ACTION ITEM:
Look for the line containing "As -12.787 1.385 4.231" in the entries below, then print that line and all that follow it exactly.

RECORDED INFORMATION:
***
As -6.942 -4.321 4.409
Ga -8.501 -2.88 5.648
Al -11.409 -0.003 5.581
Ga -8.481 2.831 5.657
As -9.965 1.414 7.031
As -7.114 -1.402 7.057
Ga -8.59 -0.009 8.476

One As vacancy (Al6As23Ga18, charge -1), relaxed in r2SCAN:
47
Lattice="-5.6702 -5.6702 5.6702 -5.6702 5.6702 5.6702 -5.6702 0 -11.3404" pbc="T T T"
As -7.124 -1.387 -9.85
Ga -8.581 -0.128 -8.326
As -7.165 1.412 -7.074
As -9.909 -1.649 -6.84
Al -5.656 0.001 -5.754
Ga -8.54 2.882 -5.668
Al -11.36 -0.063 -5.615
Al -11.41 -5.297 -5.259
Ga -8.39 -3.266 -5.299
As -7.017 -1.447 -4.287
As -9.923 1.411 -4.254
Ga -11.456 -3.31 -3.267
Ga -8.497 -0.072 -2.879
Ga -14.194 -0.003 -2.755
Ga -2.821 0.019 -2.82
Ga -11.299 2.887 -2.832
As -9.95 -1.662 -1.67
As -9.828 4.469 -1.642
As -7.091 1.403 -1.452
As -4.224 -1.39 -1.39
As -12.672 1.399 -1.425
As -15.689 -1.208 -1.189
Al -11.237 -0.137 -0.176
Ga -8.492 -2.848 -0.074
Ga -8.497 2.933 -0.119
Al -5.673 0.038 0.041
As -12.692 -1.406 1.335
As -9.899 1.418 1.295
As -9.911 -4.256 1.388
As -7.088 -1.428 1.414
As -7.08 4.274 1.418
As -4.277 1.419 1.542
Ga -14.075 0.393 2.369
Ga -11.345 -2.834 2.799
Ga -8.499 0.036 2.796
Ga -11.261 2.858 2.821
Ga -5.688 -2.842 2.901
Ga -5.675 2.932 2.951
As -9.954 -1.392 4.229
As -12.709 1.437 4.19
As -7.126 -4.228 4.317
As -7.078 1.408 4.29
Ga -8.58 -2.808 5.691
Al -11.344 0.025 5.658
Ga -8.491 2.849 5.707
As -7.161 -1.437 7.127
As -9.929 1.428 7.118

One As vacancy (Al6As23Ga18, charge -2, atomic moments summing to 0.5 μB), loosely relaxed in r2SCAN:
47
Lattice="-5.6702 -5.6702 5.6702 -5.6702 5.6702 5.6702 -5.6702 0 -11.3404" pbc="T T T"
As -6.998 -1.285 -9.911
Ga -8.536 -0.081 -8.406
As -7.146 1.41 -7.054
As -9.911 -1.545 -6.967
Al -5.721 -0.062 -5.693
Ga -8.523 2.874 -5.659
Al -11.344 -0.04 -5.649
Ga -8.686 -3.38 -5.438
Al -11.126 -5.13 -5.267
As -7.154 -1.557 -4.32
As -4.264 1.393 -4.264
As -9.922 1.413 -4.246
Ga -11.373 -3.322 -3.209
Ga -8.51 -0.096 -2.875
Ga -5.66 -2.821 -2.849
Ga -14.141 -0.016 -2.801
Ga -2.804 0.028 -2.801
Ga -11.316 2.882 -2.831
As -9.974 -1.633 -1.614
As -9.864 4.376 -1.522
As -4.234 -1.401 -1.403
As -12.692 1.407 -1.435
As -7.099 1.393 -1.45
As -15.633 -1.216 -1.23
Ga -8.511 -2.851 -0.061
Al -11.29 -0.119 -0.133
Ga -8.504 2.885 -0.062
Al -5.666 0.038 0.024
As -9.924 1.406 1.338
As -12.742 -1.389 1.392
As -7.1 -1.417 1.398
As -7.069 4.273 1.428
As -4.254 1.441 1.495
Ga -14.254 0.327 2.504
Ga -11.357 -2.827 2.802
Ga -8.505 0.032 2.807
Ga -5.68 -2.814 2.86
Ga -5.644 2.936 2.938
As -9.939 -1.402 4.238
As -12.738 1.413 4.218
As -7.05 -4.234 4.317
As -7.075 1.43 4.273
Ga -8.525 -2.814 5.663
Al -11.325 0.033 5.667
Ga -8.437 2.902 5.715
As -7.104 -1.454 7.104
As -9.892 1.446 7.104

One Ga vacancy (Al6As24Ga17, charge -3), relaxed in r2SCAN:
47
Lattice="-5.6702 -5.6702 5.6702 -5.6702 5.6702 5.6702 -5.6702 0 -11.3404" pbc="T T T"
As -7.074 -1.403 -9.928
Ga -8.431 0.036 -8.413
As -6.92 1.537 -7.233
As -9.915 -1.412 -7.067
Al -5.76 0.032 -5.71
Ga -8.429 2.734 -5.735
Ga -8.579 -2.935 -5.611
As -7.122 -1.419 -4.254
As -9.916 1.41 -4.262
As -4.263 1.415 -4.272
As -10.089 -4.128 -4.108
As -12.611 -1.544 -4.13
Ga -14.096 -0.057 -2.909
Ga -5.704 -2.828 -2.841
Ga -8.582 -0.055 -2.765
Ga -2.836 0.023 -2.837
Ga -11.339 2.82 -2.836
As -10.066 -1.541 -1.541
As -7.126 -4.251 -1.427
As -15.556 -1.417 -1.415
As -4.26 -1.409 -1.417
As -12.762 1.408 -1.409
As -7.088 1.418 -1.416
As -9.935 4.268 -1.413
Ga -8.576 -2.753 -0.057
Al -11.282 -0.05 -0.057
Al -16.92 0.034 0.041
Al -5.658 0.029 0.02
Ga -8.514 2.849 -0.009
As -12.765 -1.412 1.394
As -7.087 -1.409 1.414
As -9.934 1.425 1.413
As -4.212 1.421 1.425
As -7.078 4.26 1.418
Ga -14.25 0.037 2.739
Ga -11.351 -2.822 2.816
Ga -8.505 0.019 2.835
Ga -5.634 2.842 2.841
Ga -5.66 -2.823 2.853
As -7.077 -4.258 4.27
As -9.923 -1.409 4.257
As -7.073 1.425 4.256
Ga -8.432 -2.754 5.723
Al -5.727 -0.05 5.727
Al -11.351 0.029 5.652
Ga -8.495 2.848 5.677
As -9.92 1.419 7.087

One Ga vacancy (Al6As24Ga17, charge -2, atomic moments summing to 0.5 μB), relaxed in r2SCAN:
47
Lattice="-5.6702 -5.6702 5.6702 -5.6702 5.6702 5.6702 -5.6702 0 -11.3404" pbc="T T T"
As -7.079 -1.391 -9.92
Ga -8.443 0.019 -8.393
As -6.942 1.526 -7.233
As -9.931 -1.431 -7.06
Al -5.774 0.026 -5.731
Ga -8.433 2.719 -5.742
Ga -8.585 -2.947 -5.608
Al -11.37 -0.022 -5.636
As -7.113 -1.437 -4.272
As -9.924 1.429 -4.27
As -4.273 1.388 -4.283
As -10.058 -4.134 -4.091
As -12.651 -1.442 -4.142
Ga -14.141 -0.02 -2.866
Ga -5.709 -2.831 -2.833
Ga -8.527 -0.011 -2.846
Ga -2.833 0.018 -2.833
Ga -11.341 2.834 -2.836
As -9.983 -1.419 -1.492
As -15.561 -1.422 -1.406
As -4.255 -1.418 -1.417
As -12.774 1.431 -1.416
As -7.077 1.424 -1.426
As -9.93 4.278 -1.422
Ga -8.563 -2.831 -0.063
Al -11.351 -0.016 -0.032
Al -5.662 0.017 0.011
Ga -8.52 2.844 -0.02
Al -16.91 0.035 0.065
As -12.762 -1.443 1.391
As -7.109 -1.418 1.396
As -9.937 1.422 1.414
As -4.214 1.394 1.434
As -7.085 4.255 1.413
Ga -14.235 0.016 2.722
Ga -11.322 -2.823 2.814
Ga -8.506 0.014 2.835
Ga -5.628 2.848 2.829
Ga -5.686 -2.825 2.857
As -12.787 1.385 4.231
As -7.071 1.432 4.242
As -7.072 -4.271 4.29
As -9.901 -1.421 4.273
Al -11.342 0.014 5.659
Ga -8.489 2.842 5.685
Ga -8.427 -2.798 5.751
As -9.938 1.43 7.094

One Al vacancy (Al5As24Ga18, charge -3), relaxed in r2SCAN:
47
Lattice="-5.6702 -5.6702 5.6702 -5.6702 5.6702 5.6702 -5.6702 0 -11.3404" pbc="T T T"
Ga -8.435 -0.102 -8.569
As -9.916 -1.426 -7.089
As -7.092 1.416 -7.112
Ga -8.572 2.869 -5.766
Al -11.338 -0.012 -5.67
Al -5.678 0.009 -5.69
Ga -8.576 -2.897 -5.604
As -10.064 -4.397 -4.391
As -12.593 4.387 -4.412
As -7.088 -1.417 -4.257
As -9.93 1.428 -4.252
Ga -11.275 -2.896 -2.907
Ga -11.434 2.876 -2.889
Ga -5.66 -2.81 -2.816
Ga -8.511 0.011 -2.845
Ga -2.766 0.072 -2.782
As -7.085 -4.251 -1.418
As -9.932 -1.411 -1.424
As -4.221 -1.413 -1.404
As -12.782 1.414 -1.421
As -7.076 1.422 -1.418
As -9.93 4.254 -1.437
Ga -8.504 -2.816 -0.002
Al -11.364 0.008 -0.01
Al -5.641 0.01 0.011
Ga -8.504 2.858 -0.005
As -9.919 -4.253 1.416
As -12.786 -1.415 1.401
As -7.07 -1.414 1.421
As -9.927 1.423 1.413
As -4.22 1.416 1.421
As -7.077 4.249 1.43
Ga -11.344 -2.809 2.812
Ga -8.493 0.009 2.838
Ga -14.236 0.076 2.774
Ga -5.721 -2.899 2.898
Ga -5.576 2.872 2.884
As -7.077 1.424 4.25
As -9.915 -1.418 4.254
As -6.935 -4.4 4.383
As -4.413 4.387 4.404
Ga -8.424 -2.902 5.596
Al -11.33 0.005 5.685
Ga -8.435 2.87 5.756
As -7.089 -1.429 7.087
As -9.91 1.413 7.1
***
EXERCISE SOLUTION:
As -12.787 1.385 4.231
As -7.071 1.432 4.242
As -7.072 -4.271 4.29
As -9.901 -1.421 4.273
Al -11.342 0.014 5.659
Ga -8.489 2.842 5.685
Ga -8.427 -2.798 5.751
As -9.938 1.43 7.094

One Al vacancy (Al5As24Ga18, charge -3), relaxed in r2SCAN:
47
Lattice="-5.6702 -5.6702 5.6702 -5.6702 5.6702 5.6702 -5.6702 0 -11.3404" pbc="T T T"
Ga -8.435 -0.102 -8.569
As -9.916 -1.426 -7.089
As -7.092 1.416 -7.112
Ga -8.572 2.869 -5.766
Al -11.338 -0.012 -5.67
Al -5.678 0.009 -5.69
Ga -8.576 -2.897 -5.604
As -10.064 -4.397 -4.391
As -12.593 4.387 -4.412
As -7.088 -1.417 -4.257
As -9.93 1.428 -4.252
Ga -11.275 -2.896 -2.907
Ga -11.434 2.876 -2.889
Ga -5.66 -2.81 -2.816
Ga -8.511 0.011 -2.845
Ga -2.766 0.072 -2.782
As -7.085 -4.251 -1.418
As -9.932 -1.411 -1.424
As -4.221 -1.413 -1.404
As -12.782 1.414 -1.421
As -7.076 1.422 -1.418
As -9.93 4.254 -1.437
Ga -8.504 -2.816 -0.002
Al -11.364 0.008 -0.01
Al -5.641 0.01 0.011
Ga -8.504 2.858 -0.005
As -9.919 -4.253 1.416
As -12.786 -1.415 1.401
As -7.07 -1.414 1.421
As -9.927 1.423 1.413
As -4.22 1.416 1.421
As -7.077 4.249 1.43
Ga -11.344 -2.809 2.812
Ga -8.493 0.009 2.838
Ga -14.236 0.076 2.774
Ga -5.721 -2.899 2.898
Ga -5.576 2.872 2.884
As -7.077 1.424 4.25
As -9.915 -1.418 4.254
As -6.935 -4.4 4.383
As -4.413 4.387 4.404
Ga -8.424 -2.902 5.596
Al -11.33 0.005 5.685
Ga -8.435 2.87 5.756
As -7.089 -1.429 7.087
As -9.91 1.413 7.1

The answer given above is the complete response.